=== WHAT YOU NEED TO DO ===
The answer must be an exact copy of the lines from the one containing "Task: estimate the r²SCAN result for BiZr2F11" through the final line of the material, both included, and nothing else.

### PROVIDED RECORDS ###

Simulation summary

Task: estimate the r²SCAN+U result for the neutral V(O) defect in O3-NaCrO2 (R-3m, No. 166).
Answer: net moment change per monovacancy (ΔM_vac) 0.00 μ_B

Q: What does r²SCAN give for Heusler YPd2Pb (Fm-3m, No. 225)?
A: The ΔHf is -0.74 eV per atom.

Task: estimate the r²SCAN result for Ba2Sc3Rh9 (P4/mmm, No. 123) (remark: the magnetic order is undecided).
Answer: largest local moment 0.16 μ_B, volume magnetization μ0M 0.03 T, modulus of the electron spin polarization P(EF) 7 % and energy gain of the FM state over the most stable alternative spin configuration 0.0 meV per magnetic atom

Task: estimate the PET-MAD, on a structure that it relaxed and DFT didn't result for the (012) surface of HfNiP (Pnma, No. 62).
Answer: E_ads(N) (MLIP relaxation and energy) -1.98 eV

Task: estimate the DFT code (r²SCAN) result for GaP with 20% GaAs, doped with 10^19.2 cm⁻³ Hg, grown at 725 °C with anion share 0.47 and 10^−1.5 bar of hydrogen, annealed at 375 °C.
Answer: log10 of the hole concentration in cm⁻³ 18.80, log10(compensating charge concentration [cm^-3]) 13.97 and dopant supersaturation 0.812 eV

Task: estimate the r²SCAN+rVV10 result for PdAs2O6 (P-31m, No. 162).
Answer: density 6.21 g/cm^3, decomposition energy ΔEd (compound minus competing phases) -38 meV atom⁻¹ and cohesion energy 4.23 eV per atom

Q: What does VASP (PBEsol) give for phosphorus-doped ZnTe (10^19.8 cm⁻³) codoped with sulfur (10^17.5 cm⁻³) and grown at T = 1000 °C with anion share 0.2?
A: The log10 of the hole concentration in cm⁻³ is 19.80, the log10(compensating charge concentration [cm^-3]) is 15.43, the decimal logarithm of the solubility in atoms per cubic centimetre is 20.35 and the dopant supersaturation is -0.315 eV.

Q: What does HSE give for TlOCl (Aem2, No. 39)?
A: The calculated direct band gap is 2.11 eV.

Task: estimate the the study of doping limits (r²SCAN, against HSE06's band edges) result for stetindite (CeSiO4).
Answer: p-type pinning energy relative to the VBM 1.21 eV and n-type dopability limit below the conduction-band minimum (CBM) -1.03 eV

Task: estimate the r²SCAN result for Ru2Ir2B (P63/mmc, No. 194).
Answer: calculated energy band gap 0.00 eV

Task: estimate the r²SCAN+rVV10 result for δ-NiIn.
Answer: calculated energy band gap 0.00 eV

Q: What does r²SCAN give for NpCoSb2 (P4/nmm, No. 129)?
A: The volume per atom is 22.9 Å³ per atom.

Q: What does r²SCAN+rVV10 give for the (0001) surface of ReSiN3 (P-3m1)?
A: The electron work function is 3.42 eV.

Task: estimate the band alignment in G0W0 (on r²SCAN's bands) result for the (11-20) surface of Pb2MgTeO6 (R-3).
Answer: ionization energy (G0W0) 7.17 eV and EA (G0W0, most stable surface) 2.51 eV

Task: estimate the r²SCAN result for Ca2MnCoSi2 (P-4m2).
Answer: density 3.57 g/cm^3, decomposition energy ΔEd (compound minus competing phases) 80 meV atom⁻¹, cohesion energy 4.03 eV per atom and total DOS at the Fermi energy 0.33 per eV per atom

Task: estimate the r²SCAN result for BaLa4Cu5O15 (P4/m, No. 83).
Answer: ΔHf -2.12 eV per atom

Q: What does r²SCAN give for Re5Ga4Si6 (P4/n, No. 85)?
A: The calculated energy band gap is 0.00 eV.

Task: estimate the HSE result for PbHfO4 (Cmmm, No. 65).
Answer: calculated direct band gap 2.56 eV

Task: estimate the r²SCAN+rVV10 result for Rb2Zn3O4 (C2/c).
Answer: net magnetic moment μ 0.00 μB/atom

Task: estimate the r²SCAN+U result for rutile FeO2.
Answer: ΔHf -1.27 eV per atom

Q: What does r²SCAN give for half-Heusler LuNiSb?
A: The minimum anti-site pair energy is 6.70 eV.

Q: What does DD-RSH-CAM give for rock-salt CaO (Fm-3m)?
A: The calculated energy band gap is 7.06 eV.
In the lab, it shows a band gap of 7.0 eV (NaCl type, approximate value).

Task: estimate the r²SCAN result for BiZr2F11 (Pba2, No. 32).
Answer: self-trapping energy EST of a hole 1.56 eV and energy of the self-trapped hole level above the valence band maximum 4.27 eV

Q: What does r²SCAN give for the (110) surface of AcCuAlSi2 (I4mm, No. 107)?
A: The E_surf is 0.98 J m⁻².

###

=== SOLUTION FOR THIS EXERCISE ===
Task: estimate the r²SCAN result for BiZr2F11 (Pba2, No. 32).
Answer: self-trapping energy EST of a hole 1.56 eV and energy of the self-trapped hole level above the valence band maximum 4.27 eV

Q: What does r²SCAN give for the (110) surface of AcCuAlSi2 (I4mm, No. 107)?
A: The E_surf is 0.98 J m⁻².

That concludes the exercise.